Copies of all lines containing the string "with" are needed from the data below.

Collected data entries:
^^^^
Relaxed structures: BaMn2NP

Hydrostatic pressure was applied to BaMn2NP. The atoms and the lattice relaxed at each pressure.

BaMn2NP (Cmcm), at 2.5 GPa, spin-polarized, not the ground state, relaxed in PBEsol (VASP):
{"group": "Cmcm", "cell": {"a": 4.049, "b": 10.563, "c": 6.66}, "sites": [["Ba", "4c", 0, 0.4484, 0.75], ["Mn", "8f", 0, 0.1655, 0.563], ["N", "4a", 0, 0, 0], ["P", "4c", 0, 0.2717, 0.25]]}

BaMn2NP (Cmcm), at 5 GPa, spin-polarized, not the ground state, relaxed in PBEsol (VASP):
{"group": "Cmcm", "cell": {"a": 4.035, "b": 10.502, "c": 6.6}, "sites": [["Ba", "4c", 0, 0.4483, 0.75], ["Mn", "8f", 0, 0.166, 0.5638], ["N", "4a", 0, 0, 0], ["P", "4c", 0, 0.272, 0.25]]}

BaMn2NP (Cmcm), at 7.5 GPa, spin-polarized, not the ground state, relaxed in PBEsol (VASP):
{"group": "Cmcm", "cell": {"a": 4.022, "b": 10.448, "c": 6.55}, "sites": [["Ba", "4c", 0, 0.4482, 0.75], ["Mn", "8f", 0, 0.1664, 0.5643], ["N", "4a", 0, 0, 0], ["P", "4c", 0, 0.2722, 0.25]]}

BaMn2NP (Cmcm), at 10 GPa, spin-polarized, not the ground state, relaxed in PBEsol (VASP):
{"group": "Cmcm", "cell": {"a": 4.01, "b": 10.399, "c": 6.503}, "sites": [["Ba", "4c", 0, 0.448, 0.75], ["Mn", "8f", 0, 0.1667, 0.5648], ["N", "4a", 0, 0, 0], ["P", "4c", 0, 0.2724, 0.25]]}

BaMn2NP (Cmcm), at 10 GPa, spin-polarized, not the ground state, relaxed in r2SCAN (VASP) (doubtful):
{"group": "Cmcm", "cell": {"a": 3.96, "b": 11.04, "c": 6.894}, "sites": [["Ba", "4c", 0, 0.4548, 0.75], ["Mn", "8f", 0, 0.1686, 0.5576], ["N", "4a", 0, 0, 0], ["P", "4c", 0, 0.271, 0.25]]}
^^^^
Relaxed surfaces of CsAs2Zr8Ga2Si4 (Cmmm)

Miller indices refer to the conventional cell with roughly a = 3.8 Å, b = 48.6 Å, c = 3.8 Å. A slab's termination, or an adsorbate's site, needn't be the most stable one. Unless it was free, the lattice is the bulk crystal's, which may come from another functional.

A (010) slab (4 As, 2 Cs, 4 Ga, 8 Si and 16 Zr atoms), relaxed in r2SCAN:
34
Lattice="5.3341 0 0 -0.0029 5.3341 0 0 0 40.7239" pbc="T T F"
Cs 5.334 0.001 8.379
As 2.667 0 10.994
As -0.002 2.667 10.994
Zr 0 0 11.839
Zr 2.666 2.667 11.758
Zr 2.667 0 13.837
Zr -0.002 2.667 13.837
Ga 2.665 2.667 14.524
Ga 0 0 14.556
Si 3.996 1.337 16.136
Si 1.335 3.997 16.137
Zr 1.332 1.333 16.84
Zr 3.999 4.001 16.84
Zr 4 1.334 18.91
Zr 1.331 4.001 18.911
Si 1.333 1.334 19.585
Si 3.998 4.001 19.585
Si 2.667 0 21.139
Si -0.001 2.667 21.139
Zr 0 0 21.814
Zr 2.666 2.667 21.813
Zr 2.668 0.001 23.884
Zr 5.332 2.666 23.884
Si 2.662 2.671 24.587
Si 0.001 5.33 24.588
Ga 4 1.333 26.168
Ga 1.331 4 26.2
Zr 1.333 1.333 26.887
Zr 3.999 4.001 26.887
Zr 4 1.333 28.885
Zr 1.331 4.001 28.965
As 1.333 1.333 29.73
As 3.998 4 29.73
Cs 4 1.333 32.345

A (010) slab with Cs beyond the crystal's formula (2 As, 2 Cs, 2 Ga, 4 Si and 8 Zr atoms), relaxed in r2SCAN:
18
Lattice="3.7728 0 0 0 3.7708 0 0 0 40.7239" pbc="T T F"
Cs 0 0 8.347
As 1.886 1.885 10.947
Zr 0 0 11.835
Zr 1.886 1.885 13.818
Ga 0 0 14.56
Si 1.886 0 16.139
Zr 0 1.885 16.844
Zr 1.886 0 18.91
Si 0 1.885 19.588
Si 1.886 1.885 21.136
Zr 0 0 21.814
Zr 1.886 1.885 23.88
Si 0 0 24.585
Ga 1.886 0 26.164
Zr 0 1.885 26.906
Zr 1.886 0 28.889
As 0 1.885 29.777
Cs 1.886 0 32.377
^^^^
**Exercise output**
Miller indices refer to the conventional cell with roughly a = 3.8 Å, b = 48.6 Å, c = 3.8 Å. A slab's termination, or an adsorbate's site, needn't be the most stable one. Unless it was free, the lattice is the bulk crystal's, which may come from another functional.
A (010) slab with Cs beyond the crystal's formula (2 As, 2 Cs, 2 Ga, 4 Si and 8 Zr atoms), relaxed in r2SCAN:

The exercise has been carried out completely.